* _YOUR ASSIGNMENT_
Return only the lines of the listing below that run from the line with "Mg4Hg2In5 & P2/m & ML-r2SCAN & 12 \\" through the line with "Al3Pd4Cu & No. 123 & ML-r2SCAN & 9 \\", both ends included, exactly as written.

* _DATASET EXTRACT_
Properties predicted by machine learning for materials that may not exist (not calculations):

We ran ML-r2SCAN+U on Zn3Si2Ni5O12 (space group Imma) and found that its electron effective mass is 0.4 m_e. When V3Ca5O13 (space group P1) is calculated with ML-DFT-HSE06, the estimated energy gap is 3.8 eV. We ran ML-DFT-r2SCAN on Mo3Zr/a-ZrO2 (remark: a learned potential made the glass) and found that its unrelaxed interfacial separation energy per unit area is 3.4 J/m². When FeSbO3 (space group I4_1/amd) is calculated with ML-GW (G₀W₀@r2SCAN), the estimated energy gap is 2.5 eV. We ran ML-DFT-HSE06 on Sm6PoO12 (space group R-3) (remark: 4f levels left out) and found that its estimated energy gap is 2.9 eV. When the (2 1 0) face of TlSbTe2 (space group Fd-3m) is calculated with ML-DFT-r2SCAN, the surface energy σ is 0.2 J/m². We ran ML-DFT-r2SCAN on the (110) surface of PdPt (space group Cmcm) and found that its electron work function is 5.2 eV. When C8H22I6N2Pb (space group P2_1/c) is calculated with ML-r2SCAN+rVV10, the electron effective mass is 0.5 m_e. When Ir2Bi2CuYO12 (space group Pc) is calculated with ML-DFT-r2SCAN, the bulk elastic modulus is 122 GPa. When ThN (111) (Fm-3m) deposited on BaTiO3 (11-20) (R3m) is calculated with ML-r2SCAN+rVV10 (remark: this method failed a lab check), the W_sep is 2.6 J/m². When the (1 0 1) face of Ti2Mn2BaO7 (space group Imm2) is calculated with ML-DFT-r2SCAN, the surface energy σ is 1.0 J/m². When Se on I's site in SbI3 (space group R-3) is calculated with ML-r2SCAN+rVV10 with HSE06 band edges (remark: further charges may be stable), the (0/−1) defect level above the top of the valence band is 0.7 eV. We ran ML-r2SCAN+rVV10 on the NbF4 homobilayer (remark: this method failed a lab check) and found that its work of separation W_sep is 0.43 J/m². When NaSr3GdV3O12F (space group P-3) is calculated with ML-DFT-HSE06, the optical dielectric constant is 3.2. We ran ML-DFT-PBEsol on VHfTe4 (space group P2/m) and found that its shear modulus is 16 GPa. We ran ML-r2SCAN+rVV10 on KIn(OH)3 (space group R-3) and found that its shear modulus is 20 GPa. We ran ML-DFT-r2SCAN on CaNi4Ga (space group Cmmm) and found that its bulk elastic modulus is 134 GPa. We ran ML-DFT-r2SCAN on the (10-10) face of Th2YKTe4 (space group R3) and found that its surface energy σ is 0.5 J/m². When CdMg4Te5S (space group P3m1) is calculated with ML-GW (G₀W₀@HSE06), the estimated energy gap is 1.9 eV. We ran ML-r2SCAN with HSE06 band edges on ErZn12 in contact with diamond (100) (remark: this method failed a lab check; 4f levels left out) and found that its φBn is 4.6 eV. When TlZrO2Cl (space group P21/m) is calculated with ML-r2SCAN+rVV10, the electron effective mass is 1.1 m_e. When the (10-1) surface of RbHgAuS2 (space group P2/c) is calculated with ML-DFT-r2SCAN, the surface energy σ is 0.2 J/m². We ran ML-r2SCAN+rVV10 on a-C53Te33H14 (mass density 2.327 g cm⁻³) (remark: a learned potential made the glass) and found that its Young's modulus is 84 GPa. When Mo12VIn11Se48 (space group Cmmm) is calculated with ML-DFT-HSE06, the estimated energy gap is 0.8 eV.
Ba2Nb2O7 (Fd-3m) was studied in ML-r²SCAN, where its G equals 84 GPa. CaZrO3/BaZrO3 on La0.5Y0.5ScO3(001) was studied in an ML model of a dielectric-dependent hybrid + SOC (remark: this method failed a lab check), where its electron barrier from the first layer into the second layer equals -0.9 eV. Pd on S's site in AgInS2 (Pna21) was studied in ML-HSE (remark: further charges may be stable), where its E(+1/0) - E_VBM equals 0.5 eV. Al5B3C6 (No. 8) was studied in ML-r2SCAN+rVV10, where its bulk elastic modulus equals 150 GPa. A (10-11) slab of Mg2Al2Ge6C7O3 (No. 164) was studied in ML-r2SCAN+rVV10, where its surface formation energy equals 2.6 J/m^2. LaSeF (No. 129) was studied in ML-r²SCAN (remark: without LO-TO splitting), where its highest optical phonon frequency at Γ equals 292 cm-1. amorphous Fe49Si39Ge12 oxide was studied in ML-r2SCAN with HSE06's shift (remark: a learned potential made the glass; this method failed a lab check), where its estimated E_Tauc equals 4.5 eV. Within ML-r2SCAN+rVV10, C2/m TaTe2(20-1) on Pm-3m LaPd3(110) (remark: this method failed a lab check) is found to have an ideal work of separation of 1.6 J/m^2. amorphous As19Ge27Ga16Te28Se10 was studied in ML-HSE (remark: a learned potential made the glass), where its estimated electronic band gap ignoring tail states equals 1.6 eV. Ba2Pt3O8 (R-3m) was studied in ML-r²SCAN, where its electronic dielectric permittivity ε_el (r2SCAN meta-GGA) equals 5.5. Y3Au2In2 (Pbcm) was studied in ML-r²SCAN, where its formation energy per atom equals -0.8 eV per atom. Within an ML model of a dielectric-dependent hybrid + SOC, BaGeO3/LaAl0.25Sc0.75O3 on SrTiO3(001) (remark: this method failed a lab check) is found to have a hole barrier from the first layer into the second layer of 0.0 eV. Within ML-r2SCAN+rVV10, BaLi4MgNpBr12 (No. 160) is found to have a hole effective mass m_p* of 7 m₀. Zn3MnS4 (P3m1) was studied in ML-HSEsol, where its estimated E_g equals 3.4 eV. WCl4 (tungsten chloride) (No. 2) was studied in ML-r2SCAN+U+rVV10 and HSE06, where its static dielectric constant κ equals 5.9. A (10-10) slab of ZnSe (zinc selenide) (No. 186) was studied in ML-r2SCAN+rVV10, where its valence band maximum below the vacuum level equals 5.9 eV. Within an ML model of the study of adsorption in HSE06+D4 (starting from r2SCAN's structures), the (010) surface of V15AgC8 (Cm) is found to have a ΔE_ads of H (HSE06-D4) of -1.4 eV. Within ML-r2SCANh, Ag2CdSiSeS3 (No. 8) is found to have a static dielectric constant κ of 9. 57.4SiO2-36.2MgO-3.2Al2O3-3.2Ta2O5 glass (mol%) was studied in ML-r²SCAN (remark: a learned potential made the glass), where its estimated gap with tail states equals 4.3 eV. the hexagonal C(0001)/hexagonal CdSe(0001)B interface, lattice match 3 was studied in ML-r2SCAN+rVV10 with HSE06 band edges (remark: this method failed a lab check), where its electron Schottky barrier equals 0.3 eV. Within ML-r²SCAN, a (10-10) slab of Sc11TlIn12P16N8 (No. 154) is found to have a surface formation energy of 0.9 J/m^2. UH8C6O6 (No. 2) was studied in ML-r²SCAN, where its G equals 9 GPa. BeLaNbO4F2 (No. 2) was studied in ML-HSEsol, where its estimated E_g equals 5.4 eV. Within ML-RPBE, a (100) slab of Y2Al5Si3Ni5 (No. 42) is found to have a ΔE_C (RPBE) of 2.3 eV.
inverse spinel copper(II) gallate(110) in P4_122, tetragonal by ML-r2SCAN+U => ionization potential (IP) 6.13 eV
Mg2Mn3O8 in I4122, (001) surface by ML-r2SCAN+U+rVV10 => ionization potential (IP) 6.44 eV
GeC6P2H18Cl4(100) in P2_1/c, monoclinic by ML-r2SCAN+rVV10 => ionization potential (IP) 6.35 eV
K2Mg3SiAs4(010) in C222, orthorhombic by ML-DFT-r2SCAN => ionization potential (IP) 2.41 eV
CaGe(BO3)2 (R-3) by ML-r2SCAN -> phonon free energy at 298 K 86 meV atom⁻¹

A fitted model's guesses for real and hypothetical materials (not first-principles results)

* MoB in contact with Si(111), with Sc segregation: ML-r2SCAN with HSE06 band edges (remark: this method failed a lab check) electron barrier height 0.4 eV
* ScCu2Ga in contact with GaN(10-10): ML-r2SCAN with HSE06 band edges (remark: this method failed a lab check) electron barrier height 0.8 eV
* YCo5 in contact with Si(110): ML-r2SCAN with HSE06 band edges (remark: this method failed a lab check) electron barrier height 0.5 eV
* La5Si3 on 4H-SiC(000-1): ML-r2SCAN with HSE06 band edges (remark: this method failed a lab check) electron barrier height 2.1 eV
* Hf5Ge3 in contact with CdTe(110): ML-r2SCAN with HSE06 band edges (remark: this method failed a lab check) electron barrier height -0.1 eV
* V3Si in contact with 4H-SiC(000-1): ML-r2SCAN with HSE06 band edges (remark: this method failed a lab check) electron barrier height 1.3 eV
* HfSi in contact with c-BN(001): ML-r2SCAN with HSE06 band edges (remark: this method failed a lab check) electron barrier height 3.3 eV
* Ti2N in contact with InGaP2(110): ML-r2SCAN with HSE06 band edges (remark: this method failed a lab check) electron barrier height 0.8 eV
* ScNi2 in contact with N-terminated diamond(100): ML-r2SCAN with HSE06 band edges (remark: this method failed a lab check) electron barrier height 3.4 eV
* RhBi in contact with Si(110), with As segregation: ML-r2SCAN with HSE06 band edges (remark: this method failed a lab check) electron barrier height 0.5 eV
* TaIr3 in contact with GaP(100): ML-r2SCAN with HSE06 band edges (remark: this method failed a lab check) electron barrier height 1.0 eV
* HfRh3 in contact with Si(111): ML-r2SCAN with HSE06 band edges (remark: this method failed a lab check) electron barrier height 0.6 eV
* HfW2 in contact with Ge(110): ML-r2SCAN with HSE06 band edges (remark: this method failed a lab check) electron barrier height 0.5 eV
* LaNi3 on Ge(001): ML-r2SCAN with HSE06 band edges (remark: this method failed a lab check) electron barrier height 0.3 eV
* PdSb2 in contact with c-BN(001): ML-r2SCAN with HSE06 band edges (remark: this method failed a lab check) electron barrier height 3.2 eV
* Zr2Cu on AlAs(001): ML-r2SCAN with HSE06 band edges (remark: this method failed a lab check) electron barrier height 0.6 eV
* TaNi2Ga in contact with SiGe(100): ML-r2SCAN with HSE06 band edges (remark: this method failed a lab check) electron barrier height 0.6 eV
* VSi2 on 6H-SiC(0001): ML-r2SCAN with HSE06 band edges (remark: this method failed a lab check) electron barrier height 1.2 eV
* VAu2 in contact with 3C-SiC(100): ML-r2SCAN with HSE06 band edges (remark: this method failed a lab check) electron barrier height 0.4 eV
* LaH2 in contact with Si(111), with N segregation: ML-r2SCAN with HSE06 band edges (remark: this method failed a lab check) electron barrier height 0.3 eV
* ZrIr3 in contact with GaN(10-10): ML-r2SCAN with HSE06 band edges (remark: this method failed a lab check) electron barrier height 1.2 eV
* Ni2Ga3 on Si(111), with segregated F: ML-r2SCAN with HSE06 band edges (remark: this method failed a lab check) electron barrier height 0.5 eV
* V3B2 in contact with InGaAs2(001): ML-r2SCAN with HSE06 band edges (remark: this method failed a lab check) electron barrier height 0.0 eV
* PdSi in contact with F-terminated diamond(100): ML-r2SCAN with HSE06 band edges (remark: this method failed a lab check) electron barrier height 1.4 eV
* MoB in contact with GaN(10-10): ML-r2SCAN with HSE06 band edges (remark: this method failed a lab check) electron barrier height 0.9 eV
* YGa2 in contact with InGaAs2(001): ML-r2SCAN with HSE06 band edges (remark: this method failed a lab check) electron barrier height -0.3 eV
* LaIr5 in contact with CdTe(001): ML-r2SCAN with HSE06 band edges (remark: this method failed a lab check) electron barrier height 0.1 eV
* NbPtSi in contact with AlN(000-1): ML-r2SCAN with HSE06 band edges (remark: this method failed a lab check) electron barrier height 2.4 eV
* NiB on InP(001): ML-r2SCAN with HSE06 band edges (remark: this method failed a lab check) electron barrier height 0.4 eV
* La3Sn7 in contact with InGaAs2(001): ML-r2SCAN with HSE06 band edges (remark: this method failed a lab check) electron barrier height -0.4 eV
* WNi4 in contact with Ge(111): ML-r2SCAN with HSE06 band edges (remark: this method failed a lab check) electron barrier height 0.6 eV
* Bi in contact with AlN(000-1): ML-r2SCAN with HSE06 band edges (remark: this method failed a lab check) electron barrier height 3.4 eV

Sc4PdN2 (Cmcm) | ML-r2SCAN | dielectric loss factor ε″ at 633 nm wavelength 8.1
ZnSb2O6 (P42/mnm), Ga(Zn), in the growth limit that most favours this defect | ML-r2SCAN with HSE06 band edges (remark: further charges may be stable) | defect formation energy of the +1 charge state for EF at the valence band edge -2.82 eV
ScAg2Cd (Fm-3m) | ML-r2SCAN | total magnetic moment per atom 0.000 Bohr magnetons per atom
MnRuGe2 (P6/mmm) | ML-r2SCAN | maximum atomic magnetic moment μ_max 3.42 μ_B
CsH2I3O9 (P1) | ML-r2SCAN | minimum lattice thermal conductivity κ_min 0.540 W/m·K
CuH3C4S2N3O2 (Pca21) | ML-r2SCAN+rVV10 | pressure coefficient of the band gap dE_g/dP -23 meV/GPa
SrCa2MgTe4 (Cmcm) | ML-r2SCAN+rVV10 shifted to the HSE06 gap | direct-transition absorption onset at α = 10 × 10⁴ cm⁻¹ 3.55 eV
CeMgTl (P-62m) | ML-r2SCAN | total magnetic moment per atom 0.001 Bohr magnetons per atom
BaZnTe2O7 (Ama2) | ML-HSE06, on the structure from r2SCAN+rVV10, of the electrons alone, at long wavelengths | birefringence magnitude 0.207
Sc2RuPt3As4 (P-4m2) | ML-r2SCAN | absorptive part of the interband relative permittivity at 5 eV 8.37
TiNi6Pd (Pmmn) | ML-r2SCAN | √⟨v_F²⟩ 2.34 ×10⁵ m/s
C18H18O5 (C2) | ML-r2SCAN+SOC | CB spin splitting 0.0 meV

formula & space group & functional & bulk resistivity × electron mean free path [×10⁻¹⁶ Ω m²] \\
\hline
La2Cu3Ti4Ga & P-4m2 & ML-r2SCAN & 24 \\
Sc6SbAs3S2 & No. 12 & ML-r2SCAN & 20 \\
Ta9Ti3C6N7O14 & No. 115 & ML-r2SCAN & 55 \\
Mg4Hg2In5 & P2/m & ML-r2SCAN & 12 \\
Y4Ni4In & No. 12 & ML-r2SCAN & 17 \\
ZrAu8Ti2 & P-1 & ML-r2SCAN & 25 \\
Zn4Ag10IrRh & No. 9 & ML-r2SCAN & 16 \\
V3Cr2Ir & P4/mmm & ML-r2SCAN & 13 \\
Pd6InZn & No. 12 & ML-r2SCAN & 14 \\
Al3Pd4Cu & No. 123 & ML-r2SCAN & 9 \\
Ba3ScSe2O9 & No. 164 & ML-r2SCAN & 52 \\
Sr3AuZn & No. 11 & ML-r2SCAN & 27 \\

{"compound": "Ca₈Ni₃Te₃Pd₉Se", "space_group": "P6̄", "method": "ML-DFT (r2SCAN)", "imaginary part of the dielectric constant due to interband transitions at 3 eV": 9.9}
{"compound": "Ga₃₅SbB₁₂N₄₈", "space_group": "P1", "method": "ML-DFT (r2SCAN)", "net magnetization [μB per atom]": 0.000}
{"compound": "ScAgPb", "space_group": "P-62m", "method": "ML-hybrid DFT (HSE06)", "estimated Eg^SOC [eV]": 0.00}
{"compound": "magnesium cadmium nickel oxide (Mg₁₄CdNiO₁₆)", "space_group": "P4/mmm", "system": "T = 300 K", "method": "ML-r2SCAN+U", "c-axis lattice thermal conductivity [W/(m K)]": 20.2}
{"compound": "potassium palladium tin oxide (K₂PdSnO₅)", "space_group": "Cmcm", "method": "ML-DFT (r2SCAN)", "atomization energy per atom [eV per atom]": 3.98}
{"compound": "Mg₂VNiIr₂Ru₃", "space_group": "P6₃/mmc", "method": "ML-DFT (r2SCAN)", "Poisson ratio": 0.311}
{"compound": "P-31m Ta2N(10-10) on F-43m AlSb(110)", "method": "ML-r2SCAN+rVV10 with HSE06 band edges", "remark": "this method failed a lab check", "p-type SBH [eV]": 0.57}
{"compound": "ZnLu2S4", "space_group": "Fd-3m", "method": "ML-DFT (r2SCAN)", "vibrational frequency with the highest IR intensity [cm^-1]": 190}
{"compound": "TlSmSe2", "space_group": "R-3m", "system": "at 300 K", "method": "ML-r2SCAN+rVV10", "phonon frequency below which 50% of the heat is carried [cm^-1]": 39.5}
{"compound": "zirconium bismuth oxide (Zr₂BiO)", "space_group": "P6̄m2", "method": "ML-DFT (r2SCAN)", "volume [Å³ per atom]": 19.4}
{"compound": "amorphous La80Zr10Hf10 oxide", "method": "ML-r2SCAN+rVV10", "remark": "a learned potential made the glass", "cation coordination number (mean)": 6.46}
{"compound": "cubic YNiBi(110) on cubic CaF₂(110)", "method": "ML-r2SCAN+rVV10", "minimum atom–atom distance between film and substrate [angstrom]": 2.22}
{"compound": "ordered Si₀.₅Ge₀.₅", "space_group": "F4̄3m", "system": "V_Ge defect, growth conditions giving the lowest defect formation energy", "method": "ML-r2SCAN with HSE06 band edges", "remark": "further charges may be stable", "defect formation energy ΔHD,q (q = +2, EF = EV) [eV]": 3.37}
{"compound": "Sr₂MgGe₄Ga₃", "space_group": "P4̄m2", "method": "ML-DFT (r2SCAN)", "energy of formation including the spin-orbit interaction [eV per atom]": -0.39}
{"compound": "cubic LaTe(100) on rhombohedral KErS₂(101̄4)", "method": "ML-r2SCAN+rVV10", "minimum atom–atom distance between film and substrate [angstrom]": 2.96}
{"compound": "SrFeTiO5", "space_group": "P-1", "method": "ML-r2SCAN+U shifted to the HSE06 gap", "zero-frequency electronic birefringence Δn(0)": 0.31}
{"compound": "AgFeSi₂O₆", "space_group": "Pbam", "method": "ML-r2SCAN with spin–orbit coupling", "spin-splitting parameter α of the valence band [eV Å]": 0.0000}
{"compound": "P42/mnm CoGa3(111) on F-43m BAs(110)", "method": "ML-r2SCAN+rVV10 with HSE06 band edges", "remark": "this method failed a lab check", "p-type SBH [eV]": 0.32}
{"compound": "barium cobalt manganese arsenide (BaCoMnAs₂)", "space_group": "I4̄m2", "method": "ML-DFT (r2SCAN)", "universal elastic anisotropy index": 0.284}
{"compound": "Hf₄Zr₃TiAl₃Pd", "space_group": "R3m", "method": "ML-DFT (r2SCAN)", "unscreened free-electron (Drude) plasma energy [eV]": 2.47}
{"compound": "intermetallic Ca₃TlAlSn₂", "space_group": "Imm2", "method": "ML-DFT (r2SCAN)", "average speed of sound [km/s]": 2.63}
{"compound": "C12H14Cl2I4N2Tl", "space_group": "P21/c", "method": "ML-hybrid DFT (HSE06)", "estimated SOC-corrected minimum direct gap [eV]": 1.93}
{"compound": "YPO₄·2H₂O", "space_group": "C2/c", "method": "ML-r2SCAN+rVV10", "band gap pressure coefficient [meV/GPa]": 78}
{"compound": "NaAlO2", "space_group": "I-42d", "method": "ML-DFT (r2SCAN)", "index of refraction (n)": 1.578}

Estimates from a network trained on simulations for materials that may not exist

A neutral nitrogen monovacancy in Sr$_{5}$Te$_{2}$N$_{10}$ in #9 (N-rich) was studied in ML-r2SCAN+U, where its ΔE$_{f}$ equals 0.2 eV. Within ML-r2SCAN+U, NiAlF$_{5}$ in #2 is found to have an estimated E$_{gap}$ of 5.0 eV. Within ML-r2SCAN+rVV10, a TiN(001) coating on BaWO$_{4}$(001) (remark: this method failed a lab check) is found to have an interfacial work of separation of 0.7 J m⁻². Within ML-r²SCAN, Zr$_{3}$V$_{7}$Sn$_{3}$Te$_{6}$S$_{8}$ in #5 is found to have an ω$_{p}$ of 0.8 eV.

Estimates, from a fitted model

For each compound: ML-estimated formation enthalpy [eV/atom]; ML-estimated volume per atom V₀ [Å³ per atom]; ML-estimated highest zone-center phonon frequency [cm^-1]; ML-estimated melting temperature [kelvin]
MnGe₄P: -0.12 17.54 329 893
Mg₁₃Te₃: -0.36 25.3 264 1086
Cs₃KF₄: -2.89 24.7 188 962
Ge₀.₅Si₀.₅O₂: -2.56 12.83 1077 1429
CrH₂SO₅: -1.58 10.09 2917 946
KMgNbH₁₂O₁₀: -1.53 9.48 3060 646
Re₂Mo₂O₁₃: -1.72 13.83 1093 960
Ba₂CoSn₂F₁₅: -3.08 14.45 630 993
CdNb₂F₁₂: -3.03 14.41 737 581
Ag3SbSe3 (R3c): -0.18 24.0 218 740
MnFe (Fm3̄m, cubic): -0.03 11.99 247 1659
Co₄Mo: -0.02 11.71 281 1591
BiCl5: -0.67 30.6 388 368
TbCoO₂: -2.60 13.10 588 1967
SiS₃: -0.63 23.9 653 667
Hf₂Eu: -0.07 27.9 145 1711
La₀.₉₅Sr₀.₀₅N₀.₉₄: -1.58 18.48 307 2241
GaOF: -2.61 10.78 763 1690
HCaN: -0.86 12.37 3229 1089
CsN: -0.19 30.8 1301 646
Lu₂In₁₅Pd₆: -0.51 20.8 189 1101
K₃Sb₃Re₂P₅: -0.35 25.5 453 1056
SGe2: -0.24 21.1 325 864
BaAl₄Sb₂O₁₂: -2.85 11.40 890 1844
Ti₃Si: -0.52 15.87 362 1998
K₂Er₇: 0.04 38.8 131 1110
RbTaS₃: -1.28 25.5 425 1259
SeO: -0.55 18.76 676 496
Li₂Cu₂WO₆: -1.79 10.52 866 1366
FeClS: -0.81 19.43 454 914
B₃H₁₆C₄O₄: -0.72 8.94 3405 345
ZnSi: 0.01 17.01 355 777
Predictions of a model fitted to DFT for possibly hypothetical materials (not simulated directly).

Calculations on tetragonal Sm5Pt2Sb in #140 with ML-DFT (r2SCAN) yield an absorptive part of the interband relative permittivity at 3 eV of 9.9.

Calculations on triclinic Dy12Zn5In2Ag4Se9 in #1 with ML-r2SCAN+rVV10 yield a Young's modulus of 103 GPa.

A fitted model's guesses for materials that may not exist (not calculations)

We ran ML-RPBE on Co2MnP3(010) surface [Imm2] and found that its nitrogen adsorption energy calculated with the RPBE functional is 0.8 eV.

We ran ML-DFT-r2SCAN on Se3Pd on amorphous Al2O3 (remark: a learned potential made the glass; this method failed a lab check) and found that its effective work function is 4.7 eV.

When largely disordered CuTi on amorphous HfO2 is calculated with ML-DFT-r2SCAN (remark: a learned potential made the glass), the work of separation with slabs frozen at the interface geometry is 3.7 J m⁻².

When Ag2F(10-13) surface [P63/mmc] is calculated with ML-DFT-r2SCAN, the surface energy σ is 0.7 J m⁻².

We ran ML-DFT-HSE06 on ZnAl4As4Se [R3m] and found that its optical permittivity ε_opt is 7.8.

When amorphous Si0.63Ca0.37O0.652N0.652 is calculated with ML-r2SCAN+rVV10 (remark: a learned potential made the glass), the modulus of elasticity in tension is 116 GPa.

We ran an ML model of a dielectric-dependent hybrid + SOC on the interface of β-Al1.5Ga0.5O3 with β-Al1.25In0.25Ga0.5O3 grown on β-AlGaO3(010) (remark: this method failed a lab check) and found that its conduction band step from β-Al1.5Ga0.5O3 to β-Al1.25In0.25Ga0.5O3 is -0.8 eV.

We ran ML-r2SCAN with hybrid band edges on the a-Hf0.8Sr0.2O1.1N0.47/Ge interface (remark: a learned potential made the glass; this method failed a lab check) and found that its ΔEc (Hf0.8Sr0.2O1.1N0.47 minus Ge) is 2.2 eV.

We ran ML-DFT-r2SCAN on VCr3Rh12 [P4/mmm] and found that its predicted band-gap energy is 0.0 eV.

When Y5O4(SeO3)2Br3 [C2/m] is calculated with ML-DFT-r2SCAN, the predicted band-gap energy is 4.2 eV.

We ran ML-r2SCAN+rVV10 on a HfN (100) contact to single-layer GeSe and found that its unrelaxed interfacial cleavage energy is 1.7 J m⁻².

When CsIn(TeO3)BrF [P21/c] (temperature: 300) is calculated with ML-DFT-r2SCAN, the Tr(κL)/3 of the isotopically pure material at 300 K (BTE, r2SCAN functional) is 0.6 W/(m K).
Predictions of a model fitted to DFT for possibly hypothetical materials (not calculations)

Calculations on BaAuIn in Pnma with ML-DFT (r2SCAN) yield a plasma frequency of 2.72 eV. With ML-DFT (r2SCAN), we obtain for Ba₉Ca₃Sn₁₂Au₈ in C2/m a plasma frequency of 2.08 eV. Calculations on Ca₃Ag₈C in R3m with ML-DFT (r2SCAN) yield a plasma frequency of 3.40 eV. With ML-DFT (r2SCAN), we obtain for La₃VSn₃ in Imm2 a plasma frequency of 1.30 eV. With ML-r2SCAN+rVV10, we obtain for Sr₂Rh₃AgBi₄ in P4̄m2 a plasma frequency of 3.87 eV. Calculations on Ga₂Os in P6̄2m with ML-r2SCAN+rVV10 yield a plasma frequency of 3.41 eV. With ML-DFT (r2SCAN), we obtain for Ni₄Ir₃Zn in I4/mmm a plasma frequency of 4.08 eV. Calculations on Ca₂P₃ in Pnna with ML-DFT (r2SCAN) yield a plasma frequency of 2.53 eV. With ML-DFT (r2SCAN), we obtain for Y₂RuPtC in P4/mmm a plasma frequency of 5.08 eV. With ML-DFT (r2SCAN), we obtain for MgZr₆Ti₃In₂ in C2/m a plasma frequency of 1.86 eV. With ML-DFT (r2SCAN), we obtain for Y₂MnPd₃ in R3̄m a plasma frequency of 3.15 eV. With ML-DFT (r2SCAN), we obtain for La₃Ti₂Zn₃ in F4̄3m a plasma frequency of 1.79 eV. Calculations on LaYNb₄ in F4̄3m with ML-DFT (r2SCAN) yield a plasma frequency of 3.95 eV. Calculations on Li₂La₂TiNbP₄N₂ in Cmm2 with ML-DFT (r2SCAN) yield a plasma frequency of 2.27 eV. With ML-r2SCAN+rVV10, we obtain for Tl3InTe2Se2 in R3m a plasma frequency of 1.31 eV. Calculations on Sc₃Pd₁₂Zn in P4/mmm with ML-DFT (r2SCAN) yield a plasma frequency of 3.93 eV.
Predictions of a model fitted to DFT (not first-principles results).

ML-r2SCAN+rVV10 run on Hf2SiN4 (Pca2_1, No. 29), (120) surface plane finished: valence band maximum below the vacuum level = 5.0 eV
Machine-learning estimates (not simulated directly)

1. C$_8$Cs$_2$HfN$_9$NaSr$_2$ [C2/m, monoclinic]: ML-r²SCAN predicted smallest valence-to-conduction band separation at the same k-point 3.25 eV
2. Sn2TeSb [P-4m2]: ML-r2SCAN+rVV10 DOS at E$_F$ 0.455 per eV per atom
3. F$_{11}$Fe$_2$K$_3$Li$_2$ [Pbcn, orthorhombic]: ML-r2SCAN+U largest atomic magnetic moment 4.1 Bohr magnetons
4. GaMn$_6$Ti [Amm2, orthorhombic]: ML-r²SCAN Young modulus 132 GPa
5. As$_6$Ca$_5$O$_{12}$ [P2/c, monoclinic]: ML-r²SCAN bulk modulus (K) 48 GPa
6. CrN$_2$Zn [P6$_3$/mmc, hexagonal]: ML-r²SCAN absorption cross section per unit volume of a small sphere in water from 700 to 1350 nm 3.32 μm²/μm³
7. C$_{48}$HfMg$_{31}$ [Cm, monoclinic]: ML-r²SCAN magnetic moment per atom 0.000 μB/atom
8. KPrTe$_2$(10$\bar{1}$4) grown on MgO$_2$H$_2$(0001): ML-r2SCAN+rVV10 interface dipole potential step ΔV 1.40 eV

* _EXERCISE OUTPUT_
Mg4Hg2In5 & P2/m & ML-r2SCAN & 12 \\
Y4Ni4In & No. 12 & ML-r2SCAN & 17 \\
ZrAu8Ti2 & P-1 & ML-r2SCAN & 25 \\
Zn4Ag10IrRh & No. 9 & ML-r2SCAN & 16 \\
V3Cr2Ir & P4/mmm & ML-r2SCAN & 13 \\
Pd6InZn & No. 12 & ML-r2SCAN & 14 \\
Al3Pd4Cu & No. 123 & ML-r2SCAN & 9 \\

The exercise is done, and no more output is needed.